▶ _EXERCISE DETAILS_:
Return, from the data that follows, each line that holds the word "along".

------ EXERCISE DATA

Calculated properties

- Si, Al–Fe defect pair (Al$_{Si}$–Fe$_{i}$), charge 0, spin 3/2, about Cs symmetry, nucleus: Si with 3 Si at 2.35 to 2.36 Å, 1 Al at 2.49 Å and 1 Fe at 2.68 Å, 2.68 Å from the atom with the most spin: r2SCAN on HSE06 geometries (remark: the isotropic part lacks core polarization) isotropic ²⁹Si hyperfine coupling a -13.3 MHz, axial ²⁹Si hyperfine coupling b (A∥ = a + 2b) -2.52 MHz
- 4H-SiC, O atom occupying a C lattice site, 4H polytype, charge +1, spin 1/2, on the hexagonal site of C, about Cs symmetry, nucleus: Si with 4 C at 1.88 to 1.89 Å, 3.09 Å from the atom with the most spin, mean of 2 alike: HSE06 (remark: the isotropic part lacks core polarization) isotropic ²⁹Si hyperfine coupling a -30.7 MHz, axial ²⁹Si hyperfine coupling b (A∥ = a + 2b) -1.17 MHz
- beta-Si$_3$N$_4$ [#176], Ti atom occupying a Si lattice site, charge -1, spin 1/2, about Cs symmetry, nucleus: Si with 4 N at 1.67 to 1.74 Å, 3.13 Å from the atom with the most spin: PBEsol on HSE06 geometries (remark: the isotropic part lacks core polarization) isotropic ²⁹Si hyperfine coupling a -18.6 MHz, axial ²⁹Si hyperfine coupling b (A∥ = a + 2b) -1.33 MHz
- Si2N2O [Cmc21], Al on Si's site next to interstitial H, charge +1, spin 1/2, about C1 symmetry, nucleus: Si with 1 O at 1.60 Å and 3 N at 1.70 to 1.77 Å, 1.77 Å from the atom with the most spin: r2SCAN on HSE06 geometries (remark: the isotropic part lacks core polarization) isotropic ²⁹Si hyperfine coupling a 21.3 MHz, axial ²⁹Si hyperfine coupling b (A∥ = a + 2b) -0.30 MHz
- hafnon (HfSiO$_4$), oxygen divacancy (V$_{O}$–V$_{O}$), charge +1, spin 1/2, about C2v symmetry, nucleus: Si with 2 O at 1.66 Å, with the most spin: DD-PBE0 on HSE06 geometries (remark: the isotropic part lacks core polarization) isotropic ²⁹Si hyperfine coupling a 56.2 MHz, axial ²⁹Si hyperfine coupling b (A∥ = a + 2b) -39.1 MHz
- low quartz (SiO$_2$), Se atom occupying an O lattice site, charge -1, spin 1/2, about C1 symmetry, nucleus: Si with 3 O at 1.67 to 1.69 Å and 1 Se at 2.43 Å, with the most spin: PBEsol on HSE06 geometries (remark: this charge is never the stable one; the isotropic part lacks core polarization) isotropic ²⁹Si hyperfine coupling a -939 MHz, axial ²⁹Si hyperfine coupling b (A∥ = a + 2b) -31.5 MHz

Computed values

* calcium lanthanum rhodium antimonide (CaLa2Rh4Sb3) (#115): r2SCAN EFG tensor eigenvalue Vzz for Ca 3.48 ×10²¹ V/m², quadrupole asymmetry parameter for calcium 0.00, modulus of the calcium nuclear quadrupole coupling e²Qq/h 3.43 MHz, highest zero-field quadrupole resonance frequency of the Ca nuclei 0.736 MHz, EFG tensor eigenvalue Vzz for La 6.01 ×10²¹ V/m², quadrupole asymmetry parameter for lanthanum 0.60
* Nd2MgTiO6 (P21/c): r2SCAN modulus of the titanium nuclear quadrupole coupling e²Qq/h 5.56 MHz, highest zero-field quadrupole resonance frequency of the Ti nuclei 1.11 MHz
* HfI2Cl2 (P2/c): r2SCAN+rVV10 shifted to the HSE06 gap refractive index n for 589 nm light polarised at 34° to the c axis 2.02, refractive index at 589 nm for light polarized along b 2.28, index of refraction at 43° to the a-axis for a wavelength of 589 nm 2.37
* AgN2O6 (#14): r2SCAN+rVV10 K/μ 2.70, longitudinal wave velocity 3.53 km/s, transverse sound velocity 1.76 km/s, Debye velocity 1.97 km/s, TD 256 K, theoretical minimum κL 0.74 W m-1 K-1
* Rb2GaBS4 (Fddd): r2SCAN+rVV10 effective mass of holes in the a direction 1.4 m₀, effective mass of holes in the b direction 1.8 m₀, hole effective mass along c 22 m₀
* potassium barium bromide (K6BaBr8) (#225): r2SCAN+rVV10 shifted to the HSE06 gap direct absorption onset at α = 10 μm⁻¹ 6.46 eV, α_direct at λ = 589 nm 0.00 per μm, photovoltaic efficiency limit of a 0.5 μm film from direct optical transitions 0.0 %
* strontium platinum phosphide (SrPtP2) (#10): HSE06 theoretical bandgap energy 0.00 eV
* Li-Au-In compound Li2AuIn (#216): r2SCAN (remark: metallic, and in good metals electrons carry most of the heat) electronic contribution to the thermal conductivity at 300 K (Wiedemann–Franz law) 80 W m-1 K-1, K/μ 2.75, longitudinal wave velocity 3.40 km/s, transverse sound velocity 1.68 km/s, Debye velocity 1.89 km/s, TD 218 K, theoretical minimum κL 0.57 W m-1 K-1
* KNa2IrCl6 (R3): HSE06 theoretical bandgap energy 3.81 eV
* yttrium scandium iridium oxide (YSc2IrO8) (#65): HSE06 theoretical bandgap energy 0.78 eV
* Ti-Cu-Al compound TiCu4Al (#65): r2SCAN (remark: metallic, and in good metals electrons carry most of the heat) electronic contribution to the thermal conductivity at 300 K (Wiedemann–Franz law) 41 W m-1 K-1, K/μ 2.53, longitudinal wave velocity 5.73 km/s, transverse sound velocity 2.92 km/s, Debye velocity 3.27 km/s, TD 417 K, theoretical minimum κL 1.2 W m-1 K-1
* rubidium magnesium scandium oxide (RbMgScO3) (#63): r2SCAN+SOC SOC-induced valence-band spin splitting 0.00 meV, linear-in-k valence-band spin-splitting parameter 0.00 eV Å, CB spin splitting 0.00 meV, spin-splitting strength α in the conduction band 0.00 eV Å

------------

▶ _COMPLETED EXERCISE_:
* HfI2Cl2 (P2/c): r2SCAN+rVV10 shifted to the HSE06 gap refractive index n for 589 nm light polarised at 34° to the c axis 2.02, refractive index at 589 nm for light polarized along b 2.28, index of refraction at 43° to the a-axis for a wavelength of 589 nm 2.37
* Rb2GaBS4 (Fddd): r2SCAN+rVV10 effective mass of holes in the a direction 1.4 m₀, effective mass of holes in the b direction 1.8 m₀, hole effective mass along c 22 m₀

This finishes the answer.